Try it: In the entries below, the lines from the one with "Mg 1.22 MHz" through the one with "gradient at Te 0.00" are to be copied exactly; both ends count.

Information supplied: Begin

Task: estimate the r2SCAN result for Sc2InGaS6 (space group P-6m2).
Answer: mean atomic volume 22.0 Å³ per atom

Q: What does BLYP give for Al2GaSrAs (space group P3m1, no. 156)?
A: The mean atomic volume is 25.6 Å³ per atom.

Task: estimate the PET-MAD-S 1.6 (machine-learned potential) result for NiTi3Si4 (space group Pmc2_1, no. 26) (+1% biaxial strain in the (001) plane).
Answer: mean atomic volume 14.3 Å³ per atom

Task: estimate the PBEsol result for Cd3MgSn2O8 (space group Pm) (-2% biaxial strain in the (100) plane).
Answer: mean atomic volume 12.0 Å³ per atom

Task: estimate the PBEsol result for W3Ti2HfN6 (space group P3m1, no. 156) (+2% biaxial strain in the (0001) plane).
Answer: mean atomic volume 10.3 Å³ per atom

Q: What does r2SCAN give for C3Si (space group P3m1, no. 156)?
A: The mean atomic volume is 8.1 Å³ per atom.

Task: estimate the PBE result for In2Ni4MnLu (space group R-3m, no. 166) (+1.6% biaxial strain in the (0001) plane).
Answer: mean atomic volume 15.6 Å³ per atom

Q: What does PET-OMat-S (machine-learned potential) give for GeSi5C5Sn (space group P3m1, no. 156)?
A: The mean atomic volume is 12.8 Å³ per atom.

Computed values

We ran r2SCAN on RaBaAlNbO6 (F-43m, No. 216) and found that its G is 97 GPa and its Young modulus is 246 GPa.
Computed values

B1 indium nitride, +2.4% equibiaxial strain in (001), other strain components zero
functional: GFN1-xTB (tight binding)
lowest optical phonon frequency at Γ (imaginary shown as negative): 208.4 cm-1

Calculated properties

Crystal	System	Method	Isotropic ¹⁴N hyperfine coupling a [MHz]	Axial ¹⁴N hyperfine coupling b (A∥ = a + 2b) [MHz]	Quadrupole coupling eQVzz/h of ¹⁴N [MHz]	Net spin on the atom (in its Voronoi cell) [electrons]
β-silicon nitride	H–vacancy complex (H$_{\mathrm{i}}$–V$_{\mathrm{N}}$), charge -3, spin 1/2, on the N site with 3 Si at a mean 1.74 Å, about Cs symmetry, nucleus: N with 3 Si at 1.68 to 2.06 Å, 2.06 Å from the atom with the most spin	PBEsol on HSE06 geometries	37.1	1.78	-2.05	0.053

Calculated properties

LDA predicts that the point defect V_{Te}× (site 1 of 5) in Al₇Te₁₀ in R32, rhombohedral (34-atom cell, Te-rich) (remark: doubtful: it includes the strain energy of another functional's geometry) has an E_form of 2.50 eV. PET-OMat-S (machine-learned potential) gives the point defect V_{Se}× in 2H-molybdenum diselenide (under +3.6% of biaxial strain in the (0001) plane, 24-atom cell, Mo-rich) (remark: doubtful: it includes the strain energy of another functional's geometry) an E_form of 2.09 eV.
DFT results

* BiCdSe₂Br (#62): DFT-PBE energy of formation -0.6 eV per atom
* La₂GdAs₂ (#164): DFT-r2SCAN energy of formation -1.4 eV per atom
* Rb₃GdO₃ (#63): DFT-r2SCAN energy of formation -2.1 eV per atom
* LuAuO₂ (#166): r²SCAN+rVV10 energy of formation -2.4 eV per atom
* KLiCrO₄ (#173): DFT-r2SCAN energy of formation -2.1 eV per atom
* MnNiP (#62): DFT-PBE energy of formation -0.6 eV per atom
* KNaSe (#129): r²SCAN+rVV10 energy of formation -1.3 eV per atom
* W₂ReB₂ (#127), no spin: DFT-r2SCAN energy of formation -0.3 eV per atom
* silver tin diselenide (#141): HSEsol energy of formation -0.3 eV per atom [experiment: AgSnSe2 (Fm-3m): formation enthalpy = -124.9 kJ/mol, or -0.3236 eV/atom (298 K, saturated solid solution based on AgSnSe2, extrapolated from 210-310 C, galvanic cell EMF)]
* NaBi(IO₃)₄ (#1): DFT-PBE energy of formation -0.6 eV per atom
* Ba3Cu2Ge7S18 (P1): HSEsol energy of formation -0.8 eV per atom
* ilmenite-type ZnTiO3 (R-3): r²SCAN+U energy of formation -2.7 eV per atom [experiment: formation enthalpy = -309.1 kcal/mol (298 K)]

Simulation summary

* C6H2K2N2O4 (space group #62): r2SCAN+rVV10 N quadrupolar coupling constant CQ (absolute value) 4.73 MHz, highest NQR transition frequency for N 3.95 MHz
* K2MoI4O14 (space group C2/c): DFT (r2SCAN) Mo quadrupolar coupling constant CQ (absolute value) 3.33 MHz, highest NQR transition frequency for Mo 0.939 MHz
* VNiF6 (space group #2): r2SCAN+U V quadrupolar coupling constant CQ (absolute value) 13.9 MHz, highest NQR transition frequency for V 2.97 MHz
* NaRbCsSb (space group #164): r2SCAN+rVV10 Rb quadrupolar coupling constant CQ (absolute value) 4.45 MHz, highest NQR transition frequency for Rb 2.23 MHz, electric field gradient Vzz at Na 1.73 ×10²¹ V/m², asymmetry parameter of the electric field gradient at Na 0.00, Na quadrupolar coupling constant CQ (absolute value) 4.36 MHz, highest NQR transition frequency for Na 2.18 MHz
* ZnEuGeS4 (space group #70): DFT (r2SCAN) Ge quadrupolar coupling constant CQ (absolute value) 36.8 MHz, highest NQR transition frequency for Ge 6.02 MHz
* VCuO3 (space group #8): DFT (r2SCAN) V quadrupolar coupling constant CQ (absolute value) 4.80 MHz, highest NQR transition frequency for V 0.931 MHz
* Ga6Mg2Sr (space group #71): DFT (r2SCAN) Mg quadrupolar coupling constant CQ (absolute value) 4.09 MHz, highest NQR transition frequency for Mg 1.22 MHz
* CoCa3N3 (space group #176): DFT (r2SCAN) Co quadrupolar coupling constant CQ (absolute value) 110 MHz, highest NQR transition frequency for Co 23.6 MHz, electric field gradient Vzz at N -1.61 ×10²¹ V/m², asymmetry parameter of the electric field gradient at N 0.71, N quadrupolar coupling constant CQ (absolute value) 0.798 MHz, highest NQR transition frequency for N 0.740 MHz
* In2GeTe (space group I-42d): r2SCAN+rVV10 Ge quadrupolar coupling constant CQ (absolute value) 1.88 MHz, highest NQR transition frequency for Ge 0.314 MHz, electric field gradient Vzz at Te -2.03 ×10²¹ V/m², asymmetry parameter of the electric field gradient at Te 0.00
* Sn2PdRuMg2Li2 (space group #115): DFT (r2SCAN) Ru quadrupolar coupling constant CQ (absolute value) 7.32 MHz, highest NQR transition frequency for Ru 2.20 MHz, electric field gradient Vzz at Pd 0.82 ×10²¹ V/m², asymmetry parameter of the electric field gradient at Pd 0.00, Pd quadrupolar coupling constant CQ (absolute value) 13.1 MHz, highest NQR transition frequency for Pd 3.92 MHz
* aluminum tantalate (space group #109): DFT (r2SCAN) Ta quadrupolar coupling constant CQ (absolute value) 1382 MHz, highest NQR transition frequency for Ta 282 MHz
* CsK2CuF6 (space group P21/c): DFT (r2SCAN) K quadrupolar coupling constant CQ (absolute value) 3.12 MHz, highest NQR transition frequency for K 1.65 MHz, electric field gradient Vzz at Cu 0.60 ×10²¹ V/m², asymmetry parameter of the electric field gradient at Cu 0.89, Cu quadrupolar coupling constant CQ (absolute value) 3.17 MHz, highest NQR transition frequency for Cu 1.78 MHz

Information supplied: End

Your solution:
* Ga6Mg2Sr (space group #71): DFT (r2SCAN) Mg quadrupolar coupling constant CQ (absolute value) 4.09 MHz, highest NQR transition frequency for Mg 1.22 MHz
* CoCa3N3 (space group #176): DFT (r2SCAN) Co quadrupolar coupling constant CQ (absolute value) 110 MHz, highest NQR transition frequency for Co 23.6 MHz, electric field gradient Vzz at N -1.61 ×10²¹ V/m², asymmetry parameter of the electric field gradient at N 0.71, N quadrupolar coupling constant CQ (absolute value) 0.798 MHz, highest NQR transition frequency for N 0.740 MHz
* In2GeTe (space group I-42d): r2SCAN+rVV10 Ge quadrupolar coupling constant CQ (absolute value) 1.88 MHz, highest NQR transition frequency for Ge 0.314 MHz, electric field gradient Vzz at Te -2.03 ×10²¹ V/m², asymmetry parameter of the electric field gradient at Te 0.00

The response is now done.